- PROBLEM DETAILS -
Write out the stretch of lines below that begins at the line with "O 6.444 9.34 13.287" and ends at the line with "O 4.887 3.414 18.192", including both, exactly as given and nothing more.

▼▼▼

Relaxed structures from a DFT study of Al in place of Hf at the head-to-tail 90° domain wall on (011) in polar orthorhombic (Pca21) Hf0.5Zr0.5O2

They can include metastable forms and reference structures, such as a clean host or a free molecule. Learned potentials proposed many of the starting structures, and made any amorphous part.

The defect with the wall at one place (AlHf43O176Zr44, charge -1), relaxed in r2SCAN+rVV10:
264
Lattice="7.1427 5.2514 0 0 10.5027 0 3.5713 -0.0123 39.4817" pbc="T T T"
O 1.446 3.398 0.309
O 1.446 8.65 0.309
O 4.901 3.743 0.778
O 1.539 6.09 0.797
O 4.901 8.994 0.778
O 1.539 11.342 0.797
Zr 3.185 2.501 0.932
Zr 3.185 7.752 0.932
Zr 6.719 7.971 0.857
Zr 6.718 13.222 0.857
O 5.046 6.371 0.99
O 5.046 11.623 0.99
O 6.808 9.726 2.174
O 6.808 14.977 2.174
O 2.97 4.122 2.5
O 2.97 9.373 2.5
Hf 4.86 5.08 2.63
O 7.167 7.122 2.632
Hf 4.86 10.331 2.63
O 7.167 12.373 2.632
O 3.183 6.715 2.749
O 3.183 11.967 2.749
Hf 1.334 5.434 2.772
Hf 1.334 10.685 2.772
O 4.967 8.602 3.875
O 4.967 13.853 3.875
Zr 3.013 2.801 4.429
O 1.165 3.844 4.359
O 5.405 5.974 4.366
Zr 3.013 8.052 4.43
O 1.165 9.095 4.359
O 5.405 11.225 4.366
O 1.423 1.216 4.626
O 1.423 6.467 4.626
Zr 6.672 7.736 4.574
Zr 6.672 12.988 4.574
O 3.189 4.565 5.672
O 3.189 9.817 5.672
O 3.686 7.197 6.148
O 6.481 9.328 6.141
O 3.686 12.448 6.148
O 6.481 14.579 6.141
Hf 1.207 5.103 6.223
Hf 1.207 10.354 6.223
Hf 4.884 5.441 6.355
O 6.751 6.675 6.416
Hf 4.884 10.692 6.354
O 6.751 11.926 6.416
O 1.389 3.35 7.417
O 1.389 8.602 7.416
O 4.688 3.881 7.937
O 1.874 5.971 7.929
O 4.687 9.132 7.938
O 1.874 11.223 7.929
Zr 6.545 8.071 8.024
Zr 6.545 13.323 8.023
Zr 3.085 2.491 8.141
Zr 3.084 7.742 8.141
O 4.958 6.493 8.214
O 4.958 11.744 8.214
O 6.745 4.593 9.229
O 6.744 9.845 9.229
O 2.885 4.077 9.717
O 7.262 7.215 9.721
O 2.882 9.327 9.718
O 7.264 12.466 9.72
Hf 4.748 5.12 9.803
Hf 4.747 10.369 9.802
Hf 1.301 5.453 9.934
Hf 1.3 10.706 9.933
O 3.16 6.681 9.999
O 3.159 11.933 9.999
O 4.949 3.359 10.977
O 4.947 8.61 10.978
O 1.098 3.899 11.508
O 5.435 5.984 11.504
O 1.092 9.15 11.51
O 5.437 11.234 11.499
Zr 2.954 2.831 11.601
Zr 2.953 8.082 11.602
Zr 6.642 7.757 11.724
Zr 6.641 13.004 11.718
O 1.368 1.257 11.793
O 1.37 6.506 11.793
O 3.16 4.605 12.797
O 3.156 9.86 12.792
O 3.678 1.973 13.292
O 6.434 4.087 13.297
O 3.674 7.227 13.294
O 6.444 9.34 13.287
Hf 8.305 10.385 13.385
Hf 8.3 15.635 13.378
Hf 4.853 5.472 13.511
Hf 4.858 10.711 13.508
O 6.711 6.692 13.577
O 6.715 11.942 13.573
O 1.362 3.369 14.546
O 1.359 8.623 14.55
O 1.837 0.744 15.073
O 4.649 3.909 15.089
O 1.855 5.994 15.08
O 4.656 9.155 15.063
Zr 6.514 8.091 15.192
Zr 6.51 13.344 15.172
Zr 3.047 2.514 15.296
Zr 3.053 7.773 15.312
O 4.922 6.518 15.372
O 4.926 11.774 15.362
O 6.709 4.587 16.424
O 6.722 9.866 16.372
O 2.843 4.094 16.883
O 7.23 7.23 16.876
O 2.862 9.359 16.852
Hf 4.716 10.401 16.945
O 7.24 12.483 16.861
Hf 4.698 5.142 16.951
O 3.108 1.459 17.136
Hf 8.417 5.471 17.096
Hf 8.416 10.725 17.105
O 3.112 6.704 17.157
O 4.909 8.616 18.077
O 4.887 3.414 18.192
O 5.351 6.014 18.635
O 5.333 11.271 18.621
O 8.208 9.139 18.686
O 8.325 14.39 18.677
Zr 2.916 2.81 18.78
Zr 2.997 8.088 18.803
Zr 6.624 13.051 18.843
Zr 6.572 7.804 18.903
O 8.485 6.492 18.954
O 8.484 11.734 18.969
O 3.096 4.479 20.18
O 3.29 9.785 20.196
O 3.631 1.858 20.402
O 6.524 4.103 20.374
O 3.646 7.119 20.449
O 6.272 9.423 20.405
Al 4.866 10.85 20.45
Hf 8.362 5.108 20.548
Hf 8.118 10.352 20.537
Hf 4.873 5.343 20.612
O 6.557 11.958 20.596
O 6.631 6.692 20.663
O 8.465 8.63 21.751
O 8.524 13.877 21.767
Zr 3.173 2.577 22.343
O 4.987 3.596 22.31
O 8.548 6.1 22.304
O 8.414 11.334 22.294
O 4.867 11.407 22.343
Zr 6.734 7.714 22.449
Zr 3.221 7.884 22.381
Zr 6.737 12.957 22.388
O 4.861 6.209 22.475
O 5.03 8.742 22.578
O 3.091 4.346 23.699
O 3.09 9.606 23.748
O 6.96 4.072 23.981
O 6.984 9.33 24.044
Hf 5.042 4.983 24.119
Hf 5.051 10.277 24.053
O 2.858 1.744 24.163
O 6.765 6.658 24.244
O 2.808 7.009 24.155
O 6.718 11.927 24.213
Hf 8.597 5.365 24.281
Hf 8.597 10.618 24.262
O 4.975 3.296 25.42
O 4.986 8.566 25.469
O 4.553 5.906 25.875
Zr 6.922 7.991 25.926
O 8.777 9.011 25.894
O 4.57 11.16 25.886
Zr 6.914 13.214 25.918
O 8.749 14.259 25.885
Zr 3.276 2.402 26.079
O 8.518 6.383 26.128
Zr 3.277 7.683 26.057
O 8.489 11.629 26.12
O 6.75 4.472 27.215
O 6.77 9.722 27.249
O 3.459 4.01 27.674
Hf 8.721 5.031 27.726
O 6.284 7.109 27.669
O 3.437 9.268 27.674
Hf 8.739 10.284 27.72
O 6.274 12.368 27.667
Hf 5.059 5.369 27.841
Hf 5.057 10.61 27.829
O 3.181 1.36 27.927
O 3.185 6.621 27.905
O 8.565 8.546 28.976
O 8.552 13.797 28.971
Zr 3.399 2.74 29.525
O 5.246 3.798 29.47
O 8.084 5.905 29.455
Zr 3.389 7.99 29.52
O 5.235 9.041 29.468
O 8.099 11.162 29.453
Zr 6.855 7.677 29.627
Zr 6.853 12.921 29.633
O 4.972 6.405 29.716
O 4.98 11.654 29.714
O 3.204 4.5 30.793
O 3.198 9.751 30.789
O 9.847 7.129 31.248
O 7.043 9.27 31.248
O 9.845 12.383 31.249
O 7.045 4.016 31.253
Hf 5.191 5.054 31.304
Hf 5.187 10.303 31.301
Hf 8.64 5.379 31.431
Hf 8.642 10.63 31.429
O 6.777 6.627 31.502
O 6.778 11.875 31.504
O 5.005 3.31 32.545
O 5.004 8.562 32.546
O 4.538 5.923 33.029
O 8.822 9.062 33.04
O 4.536 11.173 33.027
O 8.823 14.314 33.043
Zr 6.983 8 33.102
Zr 6.984 13.25 33.103
Zr 3.302 2.441 33.215
Zr 3.302 7.693 33.216
O 8.564 6.42 33.304
O 8.565 11.671 33.304
O 6.794 4.486 34.422
O 6.794 9.738 34.421
O 3.474 4.033 34.817
O 6.296 7.126 34.821
O 3.474 9.285 34.818
O 6.295 12.378 34.821
Hf 8.782 5.074 34.894
Hf 8.782 10.325 34.894
Hf 5.076 5.378 35.017
Hf 5.076 10.629 35.017
O 3.242 1.395 35.075
O 3.242 6.646 35.076
O 8.614 8.606 36.169
O 8.614 13.857 36.17
O 5.179 3.789 36.626
O 8.216 5.992 36.605
O 5.18 9.041 36.626
O 8.216 11.243 36.605
Zr 3.4 2.715 36.713
Zr 3.4 7.967 36.713
Zr 6.875 7.746 36.78
Zr 6.875 12.997 36.78
O 5.013 6.391 36.885
O 5.013 11.642 36.884
O 10.354 9.653 38.217
O 10.355 14.904 38.217
O 7.003 4.111 38.282
O 7.003 9.363 38.283
O 9.983 7.05 38.447
O 9.983 12.301 38.447
Hf 5.221 5.088 38.511
Hf 5.221 10.34 38.511
Hf 8.621 5.382 38.612
O 6.892 6.723 38.594
Hf 8.621 10.634 38.612
O 6.891 11.975 38.593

▲▲▲

- RESULT FOR THIS EXERCISE -
O 6.444 9.34 13.287
Hf 8.305 10.385 13.385
Hf 8.3 15.635 13.378
Hf 4.853 5.472 13.511
Hf 4.858 10.711 13.508
O 6.711 6.692 13.577
O 6.715 11.942 13.573
O 1.362 3.369 14.546
O 1.359 8.623 14.55
O 1.837 0.744 15.073
O 4.649 3.909 15.089
O 1.855 5.994 15.08
O 4.656 9.155 15.063
Zr 6.514 8.091 15.192
Zr 6.51 13.344 15.172
Zr 3.047 2.514 15.296
Zr 3.053 7.773 15.312
O 4.922 6.518 15.372
O 4.926 11.774 15.362
O 6.709 4.587 16.424
O 6.722 9.866 16.372
O 2.843 4.094 16.883
O 7.23 7.23 16.876
O 2.862 9.359 16.852
Hf 4.716 10.401 16.945
O 7.24 12.483 16.861
Hf 4.698 5.142 16.951
O 3.108 1.459 17.136
Hf 8.417 5.471 17.096
Hf 8.416 10.725 17.105
O 3.112 6.704 17.157
O 4.909 8.616 18.077
O 4.887 3.414 18.192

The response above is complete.